> [Activity]: Line by line, transcribe the listing below without omission.
====== Input records ======
Relaxed structures: P63/mmc Ru(0001) on R-3 SbI3(0001)

7 cells of Ru(0001) on 1 of SbI3(0001), with [1-540] along [1-210]; the film is strained by +4.1% and +4.1% in the plane and −1.9% along its normal. The learned potential PET-MAD placed the film on the substrate, for up to three pairs of terminations. DFT then relaxed up to 6 Å on each side of the interface, with the rest of the substrate held and the rest of the film rigid, and the same atoms of each slab alone.

The interface (I18Ru42Sb6), relaxed in r2SCAN+rVV10:
66
Lattice="7.4315 0 0 -3.7157 6.4359 0 0 0 43.2" pbc="T T F"
I 1.218 2.159 6.621
I -2.451 4.308 6.62
I 1.245 6.409 6.621
Sb 0.005 0.001 8.401
Sb 0.004 4.295 8.362
I -1.205 2.13 10.147
I 2.479 4.321 10.145
I -1.262 6.42 10.15
I 4.919 0.023 13.486
I 1.276 2.164 13.486
I 4.952 4.249 13.486
Sb 3.716 2.145 15.229
Sb 0 4.291 15.289
I -1.237 2.187 17.032
I 2.44 4.271 17.032
I -1.203 6.413 17.032
I 0.835 2.367 20.019
I 4.855 4.434 20.291
I 0.896 6.397 20.471
Sb 0.474 0.223 21.891
Sb 3.032 1.635 21.972
I -0.979 2.266 24.003
I 2.791 4.24 24.47
I -0.774 6.315 24.539
Ru 1.739 1.074 26.716
Ru -0.919 2.04 26.685
Ru 3.846 2.977 26.726
Ru 1.225 3.873 26.731
Ru -1.436 4.778 26.734
Ru 3.317 5.693 26.733
Ru 4.377 0.192 26.753
Ru 0.128 0.816 28.695
Ru 4.932 1.737 28.699
Ru 2.257 2.628 28.697
Ru -0.389 3.541 28.698
Ru 4.388 4.485 28.708
Ru 1.736 5.402 28.714
Ru -0.93 6.319 28.712
Ru 4.383 0.196 30.781
Ru 1.723 1.107 30.786
Ru -0.923 2.027 30.79
Ru 3.853 2.946 30.787
Ru 1.197 3.859 30.786
Ru -1.449 4.779 30.782
Ru 3.322 5.714 30.787
Ru 0.137 0.804 32.882
Ru 4.914 1.724 32.882
Ru 2.26 2.643 32.882
Ru -0.394 3.562 32.882
Ru 4.383 4.482 32.882
Ru 1.729 5.401 32.882
Ru -0.925 6.321 32.882
Ru 4.383 0.19 34.991
Ru 1.728 1.109 34.991
Ru -0.926 2.029 34.991
Ru 3.852 2.948 34.991
Ru 1.198 3.867 34.991
Ru -1.456 4.787 34.991
Ru 3.321 5.706 34.991
Ru 0.137 0.803 36.993
Ru 4.915 1.722 36.993
Ru 2.261 2.641 36.993
Ru -0.394 3.561 36.993
Ru 4.384 4.48 36.993
Ru 1.73 5.4 36.993
Ru -0.924 6.319 36.993

The strained slab of P63/mmc Ru(0001) alone (Ru42), relaxed in r2SCAN+rVV10:
42
Lattice="7.4315 0 0 -3.7157 6.4359 0 0 0 24" pbc="T T F"
Ru 4.173 0.284 6.877
Ru 1.518 1.204 6.877
Ru -1.136 2.123 6.877
Ru 3.642 3.043 6.877
Ru 0.988 3.962 6.877
Ru -1.666 4.882 6.877
Ru 3.111 5.801 6.877
Ru -0.072 0.899 8.857
Ru 4.706 1.819 8.857
Ru 2.051 2.738 8.857
Ru -0.603 3.657 8.857
Ru 4.175 4.577 8.857
Ru 1.521 5.496 8.857
Ru -1.133 6.416 8.857
Ru 4.173 0.283 10.942
Ru 1.519 1.202 10.942
Ru -1.135 2.122 10.942
Ru 3.642 3.041 10.942
Ru 0.988 3.961 10.942
Ru -1.666 4.88 10.942
Ru 3.111 5.799 10.942
Ru -0.069 0.897 13.035
Ru 4.708 1.816 13.035
Ru 2.054 2.736 13.035
Ru -0.6 3.655 13.035
Ru 4.178 4.574 13.035
Ru 1.524 5.494 13.035
Ru -1.131 6.413 13.035
Ru 4.177 0.282 15.143
Ru 1.523 1.202 15.143
Ru -1.131 2.121 15.143
Ru 3.646 3.041 15.143
Ru 0.992 3.96 15.143
Ru -1.662 4.879 15.143
Ru 3.115 5.799 15.143
Ru -0.068 0.895 17.145
Ru 4.709 1.815 17.145
Ru 2.055 2.734 17.145
Ru -0.599 3.653 17.145
Ru 4.178 4.573 17.145
Ru 1.524 5.492 17.145
Ru -1.13 6.412 17.145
======
> [Problem solution]:
Relaxed structures: P63/mmc Ru(0001) on R-3 SbI3(0001)

7 cells of Ru(0001) on 1 of SbI3(0001), with [1-540] along [1-210]; the film is strained by +4.1% and +4.1% in the plane and −1.9% along its normal. The learned potential PET-MAD placed the film on the substrate, for up to three pairs of terminations. DFT then relaxed up to 6 Å on each side of the interface, with the rest of the substrate held and the rest of the film rigid, and the same atoms of each slab alone.

The interface (I18Ru42Sb6), relaxed in r2SCAN+rVV10:
66
Lattice="7.4315 0 0 -3.7157 6.4359 0 0 0 43.2" pbc="T T F"
I 1.218 2.159 6.621
I -2.451 4.308 6.62
I 1.245 6.409 6.621
Sb 0.005 0.001 8.401
Sb 0.004 4.295 8.362
I -1.205 2.13 10.147
I 2.479 4.321 10.145
I -1.262 6.42 10.15
I 4.919 0.023 13.486
I 1.276 2.164 13.486
I 4.952 4.249 13.486
Sb 3.716 2.145 15.229
Sb 0 4.291 15.289
I -1.237 2.187 17.032
I 2.44 4.271 17.032
I -1.203 6.413 17.032
I 0.835 2.367 20.019
I 4.855 4.434 20.291
I 0.896 6.397 20.471
Sb 0.474 0.223 21.891
Sb 3.032 1.635 21.972
I -0.979 2.266 24.003
I 2.791 4.24 24.47
I -0.774 6.315 24.539
Ru 1.739 1.074 26.716
Ru -0.919 2.04 26.685
Ru 3.846 2.977 26.726
Ru 1.225 3.873 26.731
Ru -1.436 4.778 26.734
Ru 3.317 5.693 26.733
Ru 4.377 0.192 26.753
Ru 0.128 0.816 28.695
Ru 4.932 1.737 28.699
Ru 2.257 2.628 28.697
Ru -0.389 3.541 28.698
Ru 4.388 4.485 28.708
Ru 1.736 5.402 28.714
Ru -0.93 6.319 28.712
Ru 4.383 0.196 30.781
Ru 1.723 1.107 30.786
Ru -0.923 2.027 30.79
Ru 3.853 2.946 30.787
Ru 1.197 3.859 30.786
Ru -1.449 4.779 30.782
Ru 3.322 5.714 30.787
Ru 0.137 0.804 32.882
Ru 4.914 1.724 32.882
Ru 2.26 2.643 32.882
Ru -0.394 3.562 32.882
Ru 4.383 4.482 32.882
Ru 1.729 5.401 32.882
Ru -0.925 6.321 32.882
Ru 4.383 0.19 34.991
Ru 1.728 1.109 34.991
Ru -0.926 2.029 34.991
Ru 3.852 2.948 34.991
Ru 1.198 3.867 34.991
Ru -1.456 4.787 34.991
Ru 3.321 5.706 34.991
Ru 0.137 0.803 36.993
Ru 4.915 1.722 36.993
Ru 2.261 2.641 36.993
Ru -0.394 3.561 36.993
Ru 4.384 4.48 36.993
Ru 1.73 5.4 36.993
Ru -0.924 6.319 36.993

The strained slab of P63/mmc Ru(0001) alone (Ru42), relaxed in r2SCAN+rVV10:
42
Lattice="7.4315 0 0 -3.7157 6.4359 0 0 0 24" pbc="T T F"
Ru 4.173 0.284 6.877
Ru 1.518 1.204 6.877
Ru -1.136 2.123 6.877
Ru 3.642 3.043 6.877
Ru 0.988 3.962 6.877
Ru -1.666 4.882 6.877
Ru 3.111 5.801 6.877
Ru -0.072 0.899 8.857
Ru 4.706 1.819 8.857
Ru 2.051 2.738 8.857
Ru -0.603 3.657 8.857
Ru 4.175 4.577 8.857
Ru 1.521 5.496 8.857
Ru -1.133 6.416 8.857
Ru 4.173 0.283 10.942
Ru 1.519 1.202 10.942
Ru -1.135 2.122 10.942
Ru 3.642 3.041 10.942
Ru 0.988 3.961 10.942
Ru -1.666 4.88 10.942
Ru 3.111 5.799 10.942
Ru -0.069 0.897 13.035
Ru 4.708 1.816 13.035
Ru 2.054 2.736 13.035
Ru -0.6 3.655 13.035
Ru 4.178 4.574 13.035
Ru 1.524 5.494 13.035
Ru -1.131 6.413 13.035
Ru 4.177 0.282 15.143
Ru 1.523 1.202 15.143
Ru -1.131 2.121 15.143
Ru 3.646 3.041 15.143
Ru 0.992 3.96 15.143
Ru -1.662 4.879 15.143
Ru 3.115 5.799 15.143
Ru -0.068 0.895 17.145
Ru 4.709 1.815 17.145
Ru 2.055 2.734 17.145
Ru -0.599 3.653 17.145
Ru 4.178 4.573 17.145
Ru 1.524 5.492 17.145
Ru -1.13 6.412 17.145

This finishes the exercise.